> EXERCISE:
Could you tally the lines in the listing below that include the word "entropy"? Respond with the total alone.

> MATERIAL FOR THE TASK:
Computed values

optB86b-vdW run on bilayer of PtSSe (S-Pt-Se from the bottom) on H-MoTe2 in AbA CaB stacking, sites lettered from the bottom, anions in capitals, strained to a common lattice (remark: not checked against measurements; sensitive to the choice of valence shells) finished: energy with respect to AbA BcA stacking = 22.82 meV per unit cell, d_int (distance between the layers' facing atomic planes) = 3.089 angstrom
Within ωB97M-V//ωB97X-D3(BJ), the gas-phase reaction Si(OCH3)3(CH2CH2CH3) + Si(OH)3(Si(OH)3) → Si(OCH3)2(Si(OH)3)(CH2CH2CH3) + Si(OH)3(OCH3) (second reactant: a molecular model of an oxygen vacancy, which is an Si-Si bond; surface modeled: silica) (remark: not checked against measurements) is found to have an enthalpy of activation at 298 K (singlet pathway, from separated reactants) of 112.4 kJ/mol.
the gas-phase reaction Zr(NHMe)(OMe)3 → ZrH(OMe)3 + HN=CH2 was studied in ωB97M-V//PBE0-D3(BJ) (remark: not checked against measurements; the saddle lies below the separated products), where its one-step enthalpic barrier at 298 K equals 169.0 kJ/mol, its single-step barrier height in Gibbs free energy at 298 K and 1 bar equals 176 kJ/mol, its single-step barrier height in Gibbs free energy at 500 K and 1 bar equals 178 kJ/mol and its single-step barrier height in Gibbs free energy at 700 K and 1 bar equals 181 kJ/mol.
Within ωB97M-V//PBE0-D3(BJ) in PySCF, the gas-phase reaction SeH(OiPr) → SeH(OH) + propene (remark: not checked against measurements) is found to have a one-step enthalpic barrier at 298 K of 238.0 kJ/mol.
Within CCSD(T)//PBE0-D3(BJ), the gas-phase reaction ZrI4 + HF → ZrFI3 + HI (remark: not checked against measurements; the barrier from the reactants' complex may be much higher) is found to have a one-step activation enthalpy at 298 K relative to the separated reactants of 17.7 kJ/mol.
the gas-phase abstraction VOCl3 + H → VOCl2 + HCl was studied in PW6B95-D3(BJ)//ωB97X-D3(BJ) (remark: the same calculation in ωB97M-V missed its lab check on activation energies; a lower saddle may exist), where its Δ‡H at 298 K (doublet PES, referenced to separated reactants) equals 9.5 kJ/mol.
Within ωB97M(2)//PBE0-D3(BJ), the gas-phase reaction Mo((CH3)3CN)2(N(CH3)2)2 → Mo((CH3)3CN)2(CH3NCH2) + HN(CH3)2 (remark: the same calculation in ωB97M-V missed its lab check on main-group barriers; the saddle lies below the separated products) is found to have an enthalpy barrier at 298 K for one step of 166.6 kJ/mol.
Within r²SCAN-D4//ωB97X-D3(BJ), the gas-phase conversion of TaF5 to Ta(SiH3)F4 via silylation by Si2H6 with release of SiH3F (remark: not checked against measurements) is found to have an enthalpy of activation at 298 K (singlet pathway, from separated reactants) of 95.4 kJ/mol.
the gas-phase reaction Ti(N(CH3)2)3Cp → Ti(CH3NCH2)(N(CH3)2)Cp + HN(CH3)2 was studied in PBE0-D3(BJ) (remark: the same calculation in ωB97M-V missed its lab check on main-group barriers; the saddle lies below the separated products), where its enthalpy barrier at 298 K for one step equals 108.3 kJ/mol and its activation entropy ΔS‡ at 298 K, 1 bar, one step equals -24 J/(mol K).
Within PBE0-D3(BJ), the gas-phase reaction Al(iPr-amd)3 + H2O → Al(OH)(iPr-amd)2 + HiPr-amd (iPr-amd: N,N'-diisopropylacetamidinato) (remark: not checked against measurements; the barrier from the reactants' complex may be much higher) is found to have a one-step activation enthalpy at 298 K relative to the separated reactants of 46.2 kJ/mol and an activation entropy at 298 K and 1 bar for a single step, relative to separated reactants of -159 J/(mol K).
Within ωB97M(2)//PBE0-D3(BJ), the gas-phase reaction Cu(dmap)2 + NH3 → Cu(NH2)(dmap) + Hdmap (dmap: 1-dimethylamino-2-propoxo) (remark: not checked against measurements; the saddle lies below the separated products; the barrier from the reactants' complex may be much higher) is found to have a one-step activation enthalpy at 298 K relative to the separated reactants of 46.9 kJ/mol.
the gas-phase reaction Cu(OEt) → Cu(OH) + C2H4 was studied in r²SCAN-D4//PBE0-D3(BJ) (remark: not checked against measurements), where its one-step enthalpic barrier at 298 K equals 193.1 kJ/mol.
the gas-phase reaction W(OtBu)5 → W(OH)(OtBu)4 + Me2C=CH2 was studied in ωB97M-V (remark: not checked against measurements; the functionals disagree widely), where its one-step enthalpic barrier at 298 K equals 164.9 kJ/mol, its single-step barrier height in Gibbs free energy at 298 K and 1 bar equals 164 kJ/mol, its single-step barrier height in Gibbs free energy at 500 K and 1 bar equals 164 kJ/mol, its single-step barrier height in Gibbs free energy at 700 K and 1 bar equals 164 kJ/mol and its ΔS^‡ for one step at 298 K, 1 bar equals 2 J/(mol K).
Within ωB97M-V//ωB97X-D3(BJ), the gas-phase formation of MoClF5 and SiH2ClF from MoF6 and SiH2Cl2 via ligand exchange (remark: not checked against measurements) is found to have an enthalpy of activation at 298 K (singlet pathway, from separated reactants) of 101.2 kJ/mol.
the gas-phase oxidative addition IrCp(CO) + NH3 → IrH(NH2)Cp(CO) was studied in r²SCAN-D4//ωB97X-D3(BJ) (remark: the same calculation in ωB97M-V missed its lab check on activation energies; strong spin-orbit coupling is left out), where its enthalpy of activation at 298 K (singlet pathway, from separated reactants) equals -52.8 kJ/mol.
Within ωB97M-V//PBE0-D3(BJ), the gas-phase reaction PdCp(allyl) + H2O → PdCp(OH) + propene (remark: not checked against measurements; the saddle lies below the separated products; the products need a change of spin; the barrier from the reactants' complex may be much higher) is found to have a one-step activation enthalpy at 298 K relative to the separated reactants of 103.7 kJ/mol, a one-step free-energy barrier at T = 298 K and p = 1 bar, measured from the isolated reactants of 148 kJ/mol, a one-step free-energy barrier at T = 500 K and p = 1 bar, measured from the isolated reactants of 179 kJ/mol and a one-step free-energy barrier at T = 700 K and p = 1 bar, measured from the isolated reactants of 209 kJ/mol.
the gas-phase reaction Mo(CO)5 + B(OH)(OSiH3)2 → MoH(OB(OSiH3)2)(CO)5 (second reactant: a molecular model of boron's hydroxyl; surface modeled: silica) was studied in r²SCAN-D4//ωB97X-D3(BJ) (remark: not checked against measurements), where its enthalpy of activation at 298 K (singlet pathway, from separated reactants) equals 72.9 kJ/mol.
the gas-phase reaction SiH3Cl → SiH2 + HCl was studied in PBE0-D3(BJ)//ωB97M-V (remark: not checked against measurements; the saddle lies below the separated products), where its one-step enthalpic barrier at 298 K equals 290.1 kJ/mol.
Within ωB97M-V//ωB97X-D3(BJ), the gas-phase conversion of ZrCl4 to Zr(SiH3)Cl3 via silylation by Si2H6 with release of SiH3Cl (remark: not checked against measurements) is found to have an enthalpy of activation at 298 K (singlet pathway, from separated reactants) of 145.3 kJ/mol.
the gas-phase reaction TiCp2Et2 → TiCp2HEt + C2H4 was studied in ωB97M-V//PBE0-D3(BJ) (remark: not checked against measurements), where its one-step enthalpic barrier at 298 K equals 132.1 kJ/mol, its single-step barrier height in Gibbs free energy at 298 K and 1 bar equals 133 kJ/mol, its single-step barrier height in Gibbs free energy at 500 K and 1 bar equals 135 kJ/mol and its single-step barrier height in Gibbs free energy at 700 K and 1 bar equals 137 kJ/mol.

> OUTPUT BELOW:
2